- _The problem_
Quote, word for word, every line starting at the line that contains "When tetragonal NbKO<sub>3</sub>" and ending with the last line of the records; include both of these lines and no others.

-- Material to process follows --

PW91 run on rock-salt HfN (Fm-3m), W substituting for Hf, 25% W finished: D(E) averaged from about 0.4 eV below to about 0.4 eV above E_F = 0.382 states/eV per atom
DFT (PBE) run on CuZnSe2 (R3m, no. 160), In substituting for Cu (InCu), 1 in 7 finished: D(E) averaged from about 0.4 eV below to about 0.4 eV above E_F = 0.432 states/eV per atom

crystal	space group	case	method	E_f [eV]
IrTi2O5	C2/m, No. 12	neutral V_{Ti} center (site 1 of 2), relative to the pure elements, supercell of 48 atoms	PBEsol	3.15
Ga2WHf2	P4/mbm, No. 127	neutral Hf_{Ga} center, relative to the pure elements, supercell of 30 atoms	r2SCAN	3.63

At the PET-MAD-S 1.6 (machine-learned potential) level, orthorhombic iron tetraboride (-2.4% isotropic strain within the (100) plane) shows a strain-induced change in total energy of 16.00 meV/atom and an average in-plane stress (tensile positive) of -15.65 GPa.

According to HSE06@PBE, defect chalcopyrite zinc indium selenide has a theoretical bandgap energy of 1.80 eV. As measured, it has a band gap of 1.82 eV (defect chalcopyrite, 298 K).

At the SevenNet-l3i5 (machine-learned potential) level, CoCr₂Pb (Fm-3m) shows a wavenumber of the lowest-lying optical phonon at the Brillouin zone centre (negative if imaginary) of 34.05 1/cm.

At the HSE06@PBE level, LuO₇Si₂Y (C2) ((001)-plane biaxial strain: +1.6%, cell clamped out of plane) shows a theoretical E_g^dir of 6.328 eV.

At the r2SCAN level, MgSnGe2N4 (Cm) shows an electron effective mass m* of 0.61 m_0.

According to PBE+D4, Cd₆S₃Se₂Te (Cm) (-0.5% [001] uniaxial strain) has a theoretical bandgap energy of 0.53 eV.

According to PBEsol, NbO₄V (P-4m2) (lattice parameters set to AlNbO₄ values) has an avg. NN distance r_NN of 1.947 angstrom and a mean V-site bond distance (CN = 4) of 1.956 angstrom.

According to PBE, CoCu₂Pt (Cmmm) has a volume of 12.9 Å³/atom.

When a sheet of Bi4Sb2Te9 (+1% biaxial strain in its plane) is calculated with DFT (PBEsol), the energy relative to the unstrained cell is 1.424 meV/atom and the mean in-plane stress, positive in tension is 0.700 N/m.
When ordered In0.5Ga0.25Al0.25P in Cm ((001) plane strained biaxially by -3%, remaining dimensions unchanged) is calculated with GFN1-xTB (tight binding), the energy relative to the unstrained cell is 23.66 meV/atom and the mean in-plane stress, positive in tension is -5.678 GPa.
When cuprite (Cu<sub>2</sub>O) (-0.75% uniaxial strain along [001]) is calculated with LDA+U, the energy relative to the unstrained cell is 0.019 meV/atom and the uniaxial stress, positive in tension is -0.082 GPa.
When trigonal SnHfS<sub>4</sub> in P-3m1 (-0.5% uniaxial strain along [11-20]) is calculated with PBE+D3(BJ), the energy relative to the unstrained cell is 0.225 meV/atom and the uniaxial stress, positive in tension is -0.648 GPa.
We ran DFT (PBE) on monoclinic V<sub>3</sub>Bi<sub>3</sub>N<sub>8</sub> in Pm (-2.4% uniaxial strain along [100]) and found that its energy relative to the unstrained cell is 1.950 meV/atom and its uniaxial stress, positive in tension is -1.564 GPa.
When tetragonal NbKO<sub>3</sub> (-2.25% uniaxial strain along [110]) is calculated with WC, the energy relative to the unstrained cell is 5.404 meV/atom and the uniaxial stress, positive in tension is -5.976 GPa.
We ran DFT (PBE) on cubic SnTiSr<sub>2</sub>O<sub>6</sub> in Fm-3m (-1.6% uniaxial strain along [110]) and found that its energy relative to the unstrained cell is 2.509 meV/atom and its uniaxial stress, positive in tension is -3.750 GPa.
We ran PET-MAD-S 1.6 (machine-learned potential) on PtRh2Ni3Al6 in Pmm2 (+4.5% biaxial strain in the (100) plane, other dimensions held) and found that its energy relative to the unstrained cell is 50.79 meV/atom and its mean in-plane stress, positive in tension is 13.03 GPa.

Simulation summary

Crystal  Space group  Functional  Result
KPuGeO5  C2/c  r²SCAN+U  mean Bader basin volume (K) 18.7 Å³; mean Bader basin volume (Pu) 14.9 Å³; mean Bader basin volume (Ge) 8.3 Å³; mean Bader basin volume (O) 16.5 Å³
Gd(SO4)(OH)  P2_1/c  r2SCAN meta-GGA  mean Bader basin volume (Gd) 14.1 Å³; mean Bader basin volume (H) 2.2 Å³; mean Bader basin volume (S) 3.3 Å³; mean Bader basin volume (O) 13.6 Å³
vanadium molybdenum nitride (VMoN2)  P6_3/mmc  r2SCAN meta-GGA  mean Bader basin volume (V) 8.2 Å³; mean Bader basin volume (Mo) 10.6 Å³; mean Bader basin volume (N) 9.6 Å³
SrYCu10  Pmmm  r2SCAN meta-GGA  mean Bader basin volume (Sr) 17.4 Å³; mean Bader basin volume (Y) 15.2 Å³; mean Bader basin volume (Cu) 14.8 Å³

-- Material to process concluded --

- _Response for this exercise_
When tetragonal NbKO<sub>3</sub> (-2.25% uniaxial strain along [110]) is calculated with WC, the energy relative to the unstrained cell is 5.404 meV/atom and the uniaxial stress, positive in tension is -5.976 GPa.
We ran DFT (PBE) on cubic SnTiSr<sub>2</sub>O<sub>6</sub> in Fm-3m (-1.6% uniaxial strain along [110]) and found that its energy relative to the unstrained cell is 2.509 meV/atom and its uniaxial stress, positive in tension is -3.750 GPa.
We ran PET-MAD-S 1.6 (machine-learned potential) on PtRh2Ni3Al6 in Pmm2 (+4.5% biaxial strain in the (100) plane, other dimensions held) and found that its energy relative to the unstrained cell is 50.79 meV/atom and its mean in-plane stress, positive in tension is 13.03 GPa.

Simulation summary

Crystal  Space group  Functional  Result
KPuGeO5  C2/c  r²SCAN+U  mean Bader basin volume (K) 18.7 Å³; mean Bader basin volume (Pu) 14.9 Å³; mean Bader basin volume (Ge) 8.3 Å³; mean Bader basin volume (O) 16.5 Å³
Gd(SO4)(OH)  P2_1/c  r2SCAN meta-GGA  mean Bader basin volume (Gd) 14.1 Å³; mean Bader basin volume (H) 2.2 Å³; mean Bader basin volume (S) 3.3 Å³; mean Bader basin volume (O) 13.6 Å³
vanadium molybdenum nitride (VMoN2)  P6_3/mmc  r2SCAN meta-GGA  mean Bader basin volume (V) 8.2 Å³; mean Bader basin volume (Mo) 10.6 Å³; mean Bader basin volume (N) 9.6 Å³
SrYCu10  Pmmm  r2SCAN meta-GGA  mean Bader basin volume (Sr) 17.4 Å³; mean Bader basin volume (Y) 15.2 Å³; mean Bader basin volume (Cu) 14.8 Å³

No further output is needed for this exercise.